- YOUR TASK -
Output only the lines below that start at the line containing "Pd 1.437 3.39 35.541" and end at the line containing "Pd 2.253 5.939 8.488", with both ends kept.

== EXTRACTED MATERIAL

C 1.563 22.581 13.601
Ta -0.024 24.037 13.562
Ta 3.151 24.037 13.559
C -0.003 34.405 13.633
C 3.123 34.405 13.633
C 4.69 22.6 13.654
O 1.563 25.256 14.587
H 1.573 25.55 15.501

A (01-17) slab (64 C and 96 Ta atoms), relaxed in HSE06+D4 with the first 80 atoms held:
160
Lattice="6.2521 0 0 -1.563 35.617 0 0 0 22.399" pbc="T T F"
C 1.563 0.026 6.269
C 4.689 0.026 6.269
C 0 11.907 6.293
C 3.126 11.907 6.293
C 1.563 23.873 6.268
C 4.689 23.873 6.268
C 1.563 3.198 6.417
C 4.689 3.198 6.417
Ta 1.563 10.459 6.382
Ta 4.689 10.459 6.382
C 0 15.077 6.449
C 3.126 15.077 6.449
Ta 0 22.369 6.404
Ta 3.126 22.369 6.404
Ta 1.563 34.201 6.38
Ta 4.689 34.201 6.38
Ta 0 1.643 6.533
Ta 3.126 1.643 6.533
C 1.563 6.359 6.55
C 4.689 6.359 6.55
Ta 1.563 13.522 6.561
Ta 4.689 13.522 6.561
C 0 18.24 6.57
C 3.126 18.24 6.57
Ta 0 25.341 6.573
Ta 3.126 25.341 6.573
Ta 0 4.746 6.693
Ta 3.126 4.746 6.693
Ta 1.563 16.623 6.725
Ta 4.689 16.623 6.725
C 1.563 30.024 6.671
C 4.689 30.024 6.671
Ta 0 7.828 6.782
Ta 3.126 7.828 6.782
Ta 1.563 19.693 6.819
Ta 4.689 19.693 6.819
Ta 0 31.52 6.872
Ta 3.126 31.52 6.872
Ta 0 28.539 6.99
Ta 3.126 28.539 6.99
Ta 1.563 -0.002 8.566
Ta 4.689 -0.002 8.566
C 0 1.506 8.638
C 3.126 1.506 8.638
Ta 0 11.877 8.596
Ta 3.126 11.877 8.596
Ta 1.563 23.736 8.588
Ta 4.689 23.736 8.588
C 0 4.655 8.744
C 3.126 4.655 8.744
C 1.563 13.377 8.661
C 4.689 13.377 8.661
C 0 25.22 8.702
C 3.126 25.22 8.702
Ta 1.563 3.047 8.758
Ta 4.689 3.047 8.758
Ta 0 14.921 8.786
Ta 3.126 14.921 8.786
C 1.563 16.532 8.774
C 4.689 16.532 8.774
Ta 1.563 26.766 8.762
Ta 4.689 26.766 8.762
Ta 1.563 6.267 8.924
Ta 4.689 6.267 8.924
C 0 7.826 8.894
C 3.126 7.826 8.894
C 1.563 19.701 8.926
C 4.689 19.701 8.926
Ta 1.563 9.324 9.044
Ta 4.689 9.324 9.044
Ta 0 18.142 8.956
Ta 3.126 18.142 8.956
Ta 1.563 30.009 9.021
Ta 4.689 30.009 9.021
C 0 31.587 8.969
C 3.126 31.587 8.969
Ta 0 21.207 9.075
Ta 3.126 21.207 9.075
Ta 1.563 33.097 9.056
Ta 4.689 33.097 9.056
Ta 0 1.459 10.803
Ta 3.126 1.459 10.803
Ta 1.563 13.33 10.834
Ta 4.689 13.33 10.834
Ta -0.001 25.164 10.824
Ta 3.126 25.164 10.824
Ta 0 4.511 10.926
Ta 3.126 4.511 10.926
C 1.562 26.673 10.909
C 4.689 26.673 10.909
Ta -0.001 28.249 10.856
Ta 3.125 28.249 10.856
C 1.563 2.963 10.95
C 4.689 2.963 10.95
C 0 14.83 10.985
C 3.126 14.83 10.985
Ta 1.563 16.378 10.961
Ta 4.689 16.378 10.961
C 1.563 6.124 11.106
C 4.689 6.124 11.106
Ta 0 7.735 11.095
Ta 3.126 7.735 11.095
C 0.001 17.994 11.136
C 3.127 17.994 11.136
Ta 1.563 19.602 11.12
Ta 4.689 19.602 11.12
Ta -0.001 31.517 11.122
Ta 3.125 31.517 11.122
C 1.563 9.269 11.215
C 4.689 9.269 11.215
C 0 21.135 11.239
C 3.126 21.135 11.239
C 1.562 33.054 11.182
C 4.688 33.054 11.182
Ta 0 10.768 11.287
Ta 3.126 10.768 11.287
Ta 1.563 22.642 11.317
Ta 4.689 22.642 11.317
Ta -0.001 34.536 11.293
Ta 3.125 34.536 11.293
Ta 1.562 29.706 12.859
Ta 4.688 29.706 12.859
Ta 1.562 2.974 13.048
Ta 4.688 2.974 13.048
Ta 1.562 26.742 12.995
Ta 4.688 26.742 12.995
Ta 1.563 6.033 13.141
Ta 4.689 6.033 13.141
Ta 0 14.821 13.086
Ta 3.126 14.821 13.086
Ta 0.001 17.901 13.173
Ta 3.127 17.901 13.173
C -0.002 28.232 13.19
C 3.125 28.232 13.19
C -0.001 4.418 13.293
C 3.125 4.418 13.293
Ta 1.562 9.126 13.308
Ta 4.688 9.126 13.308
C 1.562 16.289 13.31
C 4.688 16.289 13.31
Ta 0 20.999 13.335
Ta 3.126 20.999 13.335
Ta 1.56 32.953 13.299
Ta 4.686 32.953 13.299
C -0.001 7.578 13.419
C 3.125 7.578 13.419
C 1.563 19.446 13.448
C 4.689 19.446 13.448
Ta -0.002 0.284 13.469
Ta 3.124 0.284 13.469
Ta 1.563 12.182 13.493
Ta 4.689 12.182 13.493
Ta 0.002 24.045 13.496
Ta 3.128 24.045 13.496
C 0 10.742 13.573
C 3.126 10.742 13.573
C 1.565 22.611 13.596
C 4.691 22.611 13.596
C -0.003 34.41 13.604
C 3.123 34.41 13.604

====
== EXTRACTED MATERIAL

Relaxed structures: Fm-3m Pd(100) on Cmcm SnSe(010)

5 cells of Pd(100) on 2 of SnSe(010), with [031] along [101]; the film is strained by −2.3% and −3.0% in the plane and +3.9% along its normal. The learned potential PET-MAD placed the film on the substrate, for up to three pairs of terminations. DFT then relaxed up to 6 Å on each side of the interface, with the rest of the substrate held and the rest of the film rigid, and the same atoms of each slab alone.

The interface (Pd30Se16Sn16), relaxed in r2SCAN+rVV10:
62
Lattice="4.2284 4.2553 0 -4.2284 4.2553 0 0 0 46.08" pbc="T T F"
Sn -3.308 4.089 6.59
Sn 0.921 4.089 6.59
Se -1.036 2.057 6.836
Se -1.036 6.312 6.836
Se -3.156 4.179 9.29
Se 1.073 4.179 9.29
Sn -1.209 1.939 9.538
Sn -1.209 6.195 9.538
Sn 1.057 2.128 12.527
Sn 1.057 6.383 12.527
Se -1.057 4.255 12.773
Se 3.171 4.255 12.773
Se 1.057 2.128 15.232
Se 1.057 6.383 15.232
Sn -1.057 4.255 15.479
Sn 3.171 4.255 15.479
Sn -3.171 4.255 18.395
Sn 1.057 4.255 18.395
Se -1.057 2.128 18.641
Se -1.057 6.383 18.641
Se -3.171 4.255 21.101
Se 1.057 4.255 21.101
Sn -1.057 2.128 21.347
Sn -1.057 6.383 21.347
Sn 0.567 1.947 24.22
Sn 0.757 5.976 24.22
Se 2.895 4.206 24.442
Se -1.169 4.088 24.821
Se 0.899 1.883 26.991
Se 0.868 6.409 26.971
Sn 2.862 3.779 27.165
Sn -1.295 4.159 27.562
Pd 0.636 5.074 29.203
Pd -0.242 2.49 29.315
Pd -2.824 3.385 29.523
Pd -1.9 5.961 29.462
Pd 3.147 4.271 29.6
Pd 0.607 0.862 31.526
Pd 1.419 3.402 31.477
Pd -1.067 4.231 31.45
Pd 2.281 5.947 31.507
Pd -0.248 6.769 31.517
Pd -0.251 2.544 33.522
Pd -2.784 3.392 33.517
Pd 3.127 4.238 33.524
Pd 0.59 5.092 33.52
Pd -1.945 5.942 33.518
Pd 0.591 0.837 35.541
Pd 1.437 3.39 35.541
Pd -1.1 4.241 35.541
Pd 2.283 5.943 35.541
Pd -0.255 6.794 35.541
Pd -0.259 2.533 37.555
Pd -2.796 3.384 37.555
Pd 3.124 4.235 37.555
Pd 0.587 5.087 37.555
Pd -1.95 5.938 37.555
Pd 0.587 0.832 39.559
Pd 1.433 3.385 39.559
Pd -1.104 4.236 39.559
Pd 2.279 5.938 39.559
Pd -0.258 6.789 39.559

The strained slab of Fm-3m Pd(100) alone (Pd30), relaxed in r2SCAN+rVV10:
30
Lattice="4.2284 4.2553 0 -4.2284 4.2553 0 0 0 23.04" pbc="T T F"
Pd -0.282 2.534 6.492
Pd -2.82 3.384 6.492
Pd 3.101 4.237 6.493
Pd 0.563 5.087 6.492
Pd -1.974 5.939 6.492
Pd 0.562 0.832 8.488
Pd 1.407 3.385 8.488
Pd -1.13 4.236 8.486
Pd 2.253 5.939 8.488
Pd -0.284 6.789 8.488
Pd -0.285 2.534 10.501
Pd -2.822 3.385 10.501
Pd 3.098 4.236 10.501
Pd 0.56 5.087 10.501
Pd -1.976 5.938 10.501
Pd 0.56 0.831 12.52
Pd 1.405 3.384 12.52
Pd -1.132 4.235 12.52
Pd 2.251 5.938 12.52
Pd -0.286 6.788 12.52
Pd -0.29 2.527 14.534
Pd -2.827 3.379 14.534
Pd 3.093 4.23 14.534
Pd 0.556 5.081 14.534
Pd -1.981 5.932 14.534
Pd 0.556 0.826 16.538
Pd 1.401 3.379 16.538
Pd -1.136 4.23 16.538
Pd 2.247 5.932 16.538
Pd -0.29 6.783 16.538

====

- OUTPUT BELOW -
Pd 1.437 3.39 35.541
Pd -1.1 4.241 35.541
Pd 2.283 5.943 35.541
Pd -0.255 6.794 35.541
Pd -0.259 2.533 37.555
Pd -2.796 3.384 37.555
Pd 3.124 4.235 37.555
Pd 0.587 5.087 37.555
Pd -1.95 5.938 37.555
Pd 0.587 0.832 39.559
Pd 1.433 3.385 39.559
Pd -1.104 4.236 39.559
Pd 2.279 5.938 39.559
Pd -0.258 6.789 39.559

The strained slab of Fm-3m Pd(100) alone (Pd30), relaxed in r2SCAN+rVV10:
30
Lattice="4.2284 4.2553 0 -4.2284 4.2553 0 0 0 23.04" pbc="T T F"
Pd -0.282 2.534 6.492
Pd -2.82 3.384 6.492
Pd 3.101 4.237 6.493
Pd 0.563 5.087 6.492
Pd -1.974 5.939 6.492
Pd 0.562 0.832 8.488
Pd 1.407 3.385 8.488
Pd -1.13 4.236 8.486
Pd 2.253 5.939 8.488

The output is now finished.